Task details: The entries below need to be transcribed verbatim.

[Records from a data source]
┌──
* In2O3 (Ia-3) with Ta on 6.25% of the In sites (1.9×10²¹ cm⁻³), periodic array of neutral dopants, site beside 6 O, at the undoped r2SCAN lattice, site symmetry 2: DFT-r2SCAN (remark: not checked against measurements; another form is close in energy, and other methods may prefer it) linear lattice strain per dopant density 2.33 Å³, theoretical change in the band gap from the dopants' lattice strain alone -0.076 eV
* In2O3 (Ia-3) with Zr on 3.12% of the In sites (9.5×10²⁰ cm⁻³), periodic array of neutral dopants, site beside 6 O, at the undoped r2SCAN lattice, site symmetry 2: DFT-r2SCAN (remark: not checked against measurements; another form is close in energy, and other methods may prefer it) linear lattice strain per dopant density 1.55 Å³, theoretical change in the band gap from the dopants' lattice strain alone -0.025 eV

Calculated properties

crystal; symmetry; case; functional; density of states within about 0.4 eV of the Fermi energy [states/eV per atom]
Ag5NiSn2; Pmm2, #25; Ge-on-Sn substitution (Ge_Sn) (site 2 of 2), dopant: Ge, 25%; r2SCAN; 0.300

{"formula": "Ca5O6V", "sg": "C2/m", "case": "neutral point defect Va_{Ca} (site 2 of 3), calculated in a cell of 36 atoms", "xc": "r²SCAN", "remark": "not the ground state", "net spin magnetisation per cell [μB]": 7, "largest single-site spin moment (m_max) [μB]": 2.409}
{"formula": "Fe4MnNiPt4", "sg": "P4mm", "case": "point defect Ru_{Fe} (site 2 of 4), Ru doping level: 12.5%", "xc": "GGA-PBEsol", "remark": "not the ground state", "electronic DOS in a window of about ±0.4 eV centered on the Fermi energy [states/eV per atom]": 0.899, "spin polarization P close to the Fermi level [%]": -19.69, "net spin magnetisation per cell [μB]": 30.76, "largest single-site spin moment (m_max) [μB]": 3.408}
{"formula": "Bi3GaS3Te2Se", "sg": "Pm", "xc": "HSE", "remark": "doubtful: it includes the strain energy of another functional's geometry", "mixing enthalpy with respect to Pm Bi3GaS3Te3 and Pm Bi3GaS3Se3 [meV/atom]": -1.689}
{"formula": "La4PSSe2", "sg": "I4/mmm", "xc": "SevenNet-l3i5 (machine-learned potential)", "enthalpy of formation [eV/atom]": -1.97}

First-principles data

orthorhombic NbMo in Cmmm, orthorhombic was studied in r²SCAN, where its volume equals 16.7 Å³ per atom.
└──
Solution for this exercise:
* In2O3 (Ia-3) with Ta on 6.25% of the In sites (1.9×10²¹ cm⁻³), periodic array of neutral dopants, site beside 6 O, at the undoped r2SCAN lattice, site symmetry 2: DFT-r2SCAN (remark: not checked against measurements; another form is close in energy, and other methods may prefer it) linear lattice strain per dopant density 2.33 Å³, theoretical change in the band gap from the dopants' lattice strain alone -0.076 eV
* In2O3 (Ia-3) with Zr on 3.12% of the In sites (9.5×10²⁰ cm⁻³), periodic array of neutral dopants, site beside 6 O, at the undoped r2SCAN lattice, site symmetry 2: DFT-r2SCAN (remark: not checked against measurements; another form is close in energy, and other methods may prefer it) linear lattice strain per dopant density 1.55 Å³, theoretical change in the band gap from the dopants' lattice strain alone -0.025 eV

Calculated properties

crystal; symmetry; case; functional; density of states within about 0.4 eV of the Fermi energy [states/eV per atom]
Ag5NiSn2; Pmm2, #25; Ge-on-Sn substitution (Ge_Sn) (site 2 of 2), dopant: Ge, 25%; r2SCAN; 0.300

{"formula": "Ca5O6V", "sg": "C2/m", "case": "neutral point defect Va_{Ca} (site 2 of 3), calculated in a cell of 36 atoms", "xc": "r²SCAN", "remark": "not the ground state", "net spin magnetisation per cell [μB]": 7, "largest single-site spin moment (m_max) [μB]": 2.409}
{"formula": "Fe4MnNiPt4", "sg": "P4mm", "case": "point defect Ru_{Fe} (site 2 of 4), Ru doping level: 12.5%", "xc": "GGA-PBEsol", "remark": "not the ground state", "electronic DOS in a window of about ±0.4 eV centered on the Fermi energy [states/eV per atom]": 0.899, "spin polarization P close to the Fermi level [%]": -19.69, "net spin magnetisation per cell [μB]": 30.76, "largest single-site spin moment (m_max) [μB]": 3.408}
{"formula": "Bi3GaS3Te2Se", "sg": "Pm", "xc": "HSE", "remark": "doubtful: it includes the strain energy of another functional's geometry", "mixing enthalpy with respect to Pm Bi3GaS3Te3 and Pm Bi3GaS3Se3 [meV/atom]": -1.689}
{"formula": "La4PSSe2", "sg": "I4/mmm", "xc": "SevenNet-l3i5 (machine-learned potential)", "enthalpy of formation [eV/atom]": -1.97}

First-principles data

orthorhombic NbMo in Cmmm, orthorhombic was studied in r²SCAN, where its volume equals 16.7 Å³ per atom.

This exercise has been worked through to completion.